**Problem statement**
When the string "thickness" is part of a line in the data below, report the whole line.

** Opening Recorded data block **

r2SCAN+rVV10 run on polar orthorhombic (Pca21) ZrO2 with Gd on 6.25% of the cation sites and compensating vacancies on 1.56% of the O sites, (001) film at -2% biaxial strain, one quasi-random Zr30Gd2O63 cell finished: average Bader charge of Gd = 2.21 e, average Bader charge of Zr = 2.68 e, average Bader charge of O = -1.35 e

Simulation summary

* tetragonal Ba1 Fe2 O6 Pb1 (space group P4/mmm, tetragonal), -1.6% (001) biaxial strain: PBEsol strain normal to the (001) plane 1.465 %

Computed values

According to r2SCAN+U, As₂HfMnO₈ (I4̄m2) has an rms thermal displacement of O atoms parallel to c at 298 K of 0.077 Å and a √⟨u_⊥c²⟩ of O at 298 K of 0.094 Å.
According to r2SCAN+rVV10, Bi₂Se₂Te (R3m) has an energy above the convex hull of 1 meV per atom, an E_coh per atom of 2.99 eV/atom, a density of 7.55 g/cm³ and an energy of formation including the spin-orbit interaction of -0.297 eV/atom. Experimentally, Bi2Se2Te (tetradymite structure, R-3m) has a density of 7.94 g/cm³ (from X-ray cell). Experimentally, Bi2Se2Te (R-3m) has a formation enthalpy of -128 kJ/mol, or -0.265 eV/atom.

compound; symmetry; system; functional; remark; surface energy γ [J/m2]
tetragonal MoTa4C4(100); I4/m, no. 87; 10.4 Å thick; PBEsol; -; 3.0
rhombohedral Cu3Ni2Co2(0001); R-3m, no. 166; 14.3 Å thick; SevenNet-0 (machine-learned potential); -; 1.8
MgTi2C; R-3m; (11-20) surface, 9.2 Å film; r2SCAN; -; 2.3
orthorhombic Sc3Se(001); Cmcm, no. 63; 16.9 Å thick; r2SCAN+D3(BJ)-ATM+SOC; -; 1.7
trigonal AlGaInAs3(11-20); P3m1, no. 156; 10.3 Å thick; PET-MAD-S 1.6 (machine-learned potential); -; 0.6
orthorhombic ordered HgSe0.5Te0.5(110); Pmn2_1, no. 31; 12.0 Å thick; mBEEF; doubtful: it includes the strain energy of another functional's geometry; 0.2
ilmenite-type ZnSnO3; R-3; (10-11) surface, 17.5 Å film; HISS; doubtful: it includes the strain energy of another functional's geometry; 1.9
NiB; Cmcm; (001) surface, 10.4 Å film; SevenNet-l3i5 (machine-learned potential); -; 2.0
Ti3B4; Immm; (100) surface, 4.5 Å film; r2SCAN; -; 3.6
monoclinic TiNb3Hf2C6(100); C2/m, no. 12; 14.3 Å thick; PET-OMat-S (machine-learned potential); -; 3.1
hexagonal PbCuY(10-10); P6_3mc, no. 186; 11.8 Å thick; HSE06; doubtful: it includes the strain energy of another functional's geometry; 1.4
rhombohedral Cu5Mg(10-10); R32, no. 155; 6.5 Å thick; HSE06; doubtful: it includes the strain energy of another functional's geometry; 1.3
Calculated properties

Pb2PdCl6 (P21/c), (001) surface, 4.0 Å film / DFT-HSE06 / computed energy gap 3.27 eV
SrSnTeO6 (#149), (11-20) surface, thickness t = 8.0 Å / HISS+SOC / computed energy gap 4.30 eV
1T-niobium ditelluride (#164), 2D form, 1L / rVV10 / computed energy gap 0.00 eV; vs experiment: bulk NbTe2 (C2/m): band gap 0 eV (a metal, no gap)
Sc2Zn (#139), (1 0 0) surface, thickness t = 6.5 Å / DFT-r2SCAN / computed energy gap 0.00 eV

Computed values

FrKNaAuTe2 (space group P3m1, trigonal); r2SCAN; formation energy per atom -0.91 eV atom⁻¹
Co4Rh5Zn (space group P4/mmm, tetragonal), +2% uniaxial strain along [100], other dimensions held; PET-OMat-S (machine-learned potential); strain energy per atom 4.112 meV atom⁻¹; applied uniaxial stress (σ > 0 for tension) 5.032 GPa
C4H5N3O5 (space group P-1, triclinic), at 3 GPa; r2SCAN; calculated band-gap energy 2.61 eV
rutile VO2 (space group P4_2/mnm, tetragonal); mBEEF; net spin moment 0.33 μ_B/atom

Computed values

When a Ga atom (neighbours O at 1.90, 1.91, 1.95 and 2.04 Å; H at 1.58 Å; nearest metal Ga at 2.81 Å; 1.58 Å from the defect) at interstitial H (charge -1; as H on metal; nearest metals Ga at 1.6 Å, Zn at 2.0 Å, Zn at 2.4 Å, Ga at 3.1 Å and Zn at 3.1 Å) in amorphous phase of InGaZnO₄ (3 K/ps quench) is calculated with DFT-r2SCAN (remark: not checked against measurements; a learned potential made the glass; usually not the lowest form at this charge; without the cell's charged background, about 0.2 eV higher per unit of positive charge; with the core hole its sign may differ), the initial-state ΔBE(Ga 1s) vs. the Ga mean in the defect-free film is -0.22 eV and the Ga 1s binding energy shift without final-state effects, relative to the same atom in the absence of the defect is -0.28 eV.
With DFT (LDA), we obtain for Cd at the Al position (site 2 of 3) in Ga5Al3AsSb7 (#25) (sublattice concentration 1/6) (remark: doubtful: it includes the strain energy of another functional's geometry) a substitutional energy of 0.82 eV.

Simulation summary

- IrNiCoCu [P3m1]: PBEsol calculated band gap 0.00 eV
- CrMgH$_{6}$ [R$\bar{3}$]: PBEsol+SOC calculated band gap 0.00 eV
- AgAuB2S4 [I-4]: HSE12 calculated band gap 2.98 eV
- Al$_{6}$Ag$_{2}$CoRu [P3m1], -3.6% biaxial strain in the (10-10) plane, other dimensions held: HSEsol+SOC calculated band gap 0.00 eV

** Closing Recorded data block **
** Opening Recorded data block **

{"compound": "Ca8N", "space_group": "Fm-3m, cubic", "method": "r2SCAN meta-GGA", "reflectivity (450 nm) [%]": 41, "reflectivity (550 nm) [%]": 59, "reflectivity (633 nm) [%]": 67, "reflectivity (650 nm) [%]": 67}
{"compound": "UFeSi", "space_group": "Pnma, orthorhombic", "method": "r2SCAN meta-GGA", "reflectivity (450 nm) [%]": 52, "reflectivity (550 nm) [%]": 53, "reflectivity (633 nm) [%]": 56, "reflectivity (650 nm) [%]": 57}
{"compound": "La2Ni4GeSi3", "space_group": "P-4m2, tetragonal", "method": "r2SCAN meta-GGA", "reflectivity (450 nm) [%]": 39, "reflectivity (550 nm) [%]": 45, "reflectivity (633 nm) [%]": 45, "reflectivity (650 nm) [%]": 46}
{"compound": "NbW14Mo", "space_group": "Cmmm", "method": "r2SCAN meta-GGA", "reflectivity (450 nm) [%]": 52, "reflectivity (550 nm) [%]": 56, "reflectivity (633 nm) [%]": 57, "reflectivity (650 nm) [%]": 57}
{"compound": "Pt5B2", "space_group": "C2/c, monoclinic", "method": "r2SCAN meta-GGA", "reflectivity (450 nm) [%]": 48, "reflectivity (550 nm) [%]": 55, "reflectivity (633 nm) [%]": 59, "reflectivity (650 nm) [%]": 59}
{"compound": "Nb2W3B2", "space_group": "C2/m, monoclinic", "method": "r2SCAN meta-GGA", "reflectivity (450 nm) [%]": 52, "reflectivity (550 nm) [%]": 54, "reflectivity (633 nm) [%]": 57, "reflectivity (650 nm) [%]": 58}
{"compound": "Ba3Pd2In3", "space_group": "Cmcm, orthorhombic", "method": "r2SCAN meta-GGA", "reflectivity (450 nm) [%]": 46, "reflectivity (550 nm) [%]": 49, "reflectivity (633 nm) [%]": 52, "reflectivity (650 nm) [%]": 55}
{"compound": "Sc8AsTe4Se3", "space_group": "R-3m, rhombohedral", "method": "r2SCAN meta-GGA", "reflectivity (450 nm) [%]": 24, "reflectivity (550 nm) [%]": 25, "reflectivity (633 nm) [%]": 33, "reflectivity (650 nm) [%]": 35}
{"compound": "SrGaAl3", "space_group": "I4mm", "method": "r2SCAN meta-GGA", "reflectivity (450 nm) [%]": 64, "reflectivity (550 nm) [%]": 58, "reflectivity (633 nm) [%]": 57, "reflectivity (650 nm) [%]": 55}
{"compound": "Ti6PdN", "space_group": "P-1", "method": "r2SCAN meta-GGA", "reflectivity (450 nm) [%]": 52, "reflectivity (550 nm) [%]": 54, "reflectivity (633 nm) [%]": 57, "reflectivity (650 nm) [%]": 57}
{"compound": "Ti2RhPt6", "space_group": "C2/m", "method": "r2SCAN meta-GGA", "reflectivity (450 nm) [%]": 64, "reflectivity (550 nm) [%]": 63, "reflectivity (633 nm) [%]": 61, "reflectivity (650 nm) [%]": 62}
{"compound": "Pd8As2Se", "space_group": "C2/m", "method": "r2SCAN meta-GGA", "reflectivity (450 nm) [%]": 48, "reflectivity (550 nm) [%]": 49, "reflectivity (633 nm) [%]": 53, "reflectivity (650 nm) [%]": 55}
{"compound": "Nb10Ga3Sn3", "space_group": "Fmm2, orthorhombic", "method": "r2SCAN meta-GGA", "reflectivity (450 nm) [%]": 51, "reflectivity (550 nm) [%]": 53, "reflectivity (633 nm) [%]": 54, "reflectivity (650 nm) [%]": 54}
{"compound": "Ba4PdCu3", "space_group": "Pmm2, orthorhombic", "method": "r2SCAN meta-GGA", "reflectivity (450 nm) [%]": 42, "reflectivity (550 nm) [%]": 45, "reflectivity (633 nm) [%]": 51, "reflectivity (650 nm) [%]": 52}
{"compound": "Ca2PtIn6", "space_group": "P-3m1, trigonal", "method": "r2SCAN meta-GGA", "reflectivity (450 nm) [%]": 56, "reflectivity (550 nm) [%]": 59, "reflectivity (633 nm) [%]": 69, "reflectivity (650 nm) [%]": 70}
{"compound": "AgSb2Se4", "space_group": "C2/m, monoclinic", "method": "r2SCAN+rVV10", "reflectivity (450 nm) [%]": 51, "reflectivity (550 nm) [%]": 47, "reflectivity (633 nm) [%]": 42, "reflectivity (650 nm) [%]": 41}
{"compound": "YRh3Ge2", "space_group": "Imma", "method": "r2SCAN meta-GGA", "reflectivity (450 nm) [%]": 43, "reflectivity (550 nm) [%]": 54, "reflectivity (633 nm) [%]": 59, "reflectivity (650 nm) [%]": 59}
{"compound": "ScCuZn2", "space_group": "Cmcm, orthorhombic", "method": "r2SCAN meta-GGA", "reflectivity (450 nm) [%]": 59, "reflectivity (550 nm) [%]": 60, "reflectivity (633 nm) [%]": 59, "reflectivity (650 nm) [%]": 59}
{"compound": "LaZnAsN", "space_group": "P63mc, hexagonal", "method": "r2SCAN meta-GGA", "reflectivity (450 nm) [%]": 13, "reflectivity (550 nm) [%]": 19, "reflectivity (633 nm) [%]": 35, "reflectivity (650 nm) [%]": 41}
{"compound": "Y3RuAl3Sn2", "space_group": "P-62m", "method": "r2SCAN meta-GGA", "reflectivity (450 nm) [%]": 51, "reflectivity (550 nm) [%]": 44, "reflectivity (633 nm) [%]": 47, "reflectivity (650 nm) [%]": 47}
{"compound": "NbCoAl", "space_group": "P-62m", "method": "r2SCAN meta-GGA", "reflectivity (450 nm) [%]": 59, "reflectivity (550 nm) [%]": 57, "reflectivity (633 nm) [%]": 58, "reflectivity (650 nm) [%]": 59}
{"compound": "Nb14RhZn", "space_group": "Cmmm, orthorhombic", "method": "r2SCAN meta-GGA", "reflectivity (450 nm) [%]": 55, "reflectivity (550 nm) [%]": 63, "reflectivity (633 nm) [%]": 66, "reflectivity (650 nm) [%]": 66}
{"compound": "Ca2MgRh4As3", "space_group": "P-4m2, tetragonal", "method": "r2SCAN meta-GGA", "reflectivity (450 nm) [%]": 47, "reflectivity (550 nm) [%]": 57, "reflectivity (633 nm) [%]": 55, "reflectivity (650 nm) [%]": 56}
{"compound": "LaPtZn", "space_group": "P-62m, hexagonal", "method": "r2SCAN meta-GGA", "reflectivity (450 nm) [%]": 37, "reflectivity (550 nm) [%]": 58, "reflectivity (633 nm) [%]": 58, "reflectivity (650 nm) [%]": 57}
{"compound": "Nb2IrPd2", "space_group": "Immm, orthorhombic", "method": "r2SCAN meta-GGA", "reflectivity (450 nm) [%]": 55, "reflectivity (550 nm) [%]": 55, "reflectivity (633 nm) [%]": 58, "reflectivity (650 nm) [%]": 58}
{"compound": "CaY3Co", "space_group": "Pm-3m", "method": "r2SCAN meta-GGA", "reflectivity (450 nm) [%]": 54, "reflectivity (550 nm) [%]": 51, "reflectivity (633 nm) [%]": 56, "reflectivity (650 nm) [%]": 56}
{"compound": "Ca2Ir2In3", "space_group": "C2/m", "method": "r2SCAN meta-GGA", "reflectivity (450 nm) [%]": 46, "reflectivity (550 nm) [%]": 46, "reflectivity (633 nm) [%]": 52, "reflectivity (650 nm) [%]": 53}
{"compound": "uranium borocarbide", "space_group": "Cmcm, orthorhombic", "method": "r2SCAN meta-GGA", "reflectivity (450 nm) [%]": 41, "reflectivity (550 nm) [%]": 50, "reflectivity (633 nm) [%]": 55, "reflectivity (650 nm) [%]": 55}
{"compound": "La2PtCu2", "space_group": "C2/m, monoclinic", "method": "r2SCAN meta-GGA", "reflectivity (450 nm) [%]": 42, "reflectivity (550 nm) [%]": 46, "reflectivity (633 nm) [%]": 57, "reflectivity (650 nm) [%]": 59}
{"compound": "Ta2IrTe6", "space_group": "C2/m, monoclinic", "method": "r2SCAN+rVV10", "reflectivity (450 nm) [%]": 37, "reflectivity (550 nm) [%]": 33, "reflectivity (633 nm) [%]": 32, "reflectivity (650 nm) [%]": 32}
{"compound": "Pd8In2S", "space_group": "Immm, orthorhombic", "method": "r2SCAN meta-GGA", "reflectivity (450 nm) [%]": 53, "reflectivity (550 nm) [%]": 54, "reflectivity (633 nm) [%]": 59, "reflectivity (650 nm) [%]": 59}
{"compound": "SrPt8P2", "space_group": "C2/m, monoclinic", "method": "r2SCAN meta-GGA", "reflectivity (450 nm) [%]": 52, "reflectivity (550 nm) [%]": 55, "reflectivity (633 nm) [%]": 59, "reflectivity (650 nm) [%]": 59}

** Closing Recorded data block **

**Finished task**
SrSnTeO6 (#149), (11-20) surface, thickness t = 8.0 Å / HISS+SOC / computed energy gap 4.30 eV
Sc2Zn (#139), (1 0 0) surface, thickness t = 6.5 Å / DFT-r2SCAN / computed energy gap 0.00 eV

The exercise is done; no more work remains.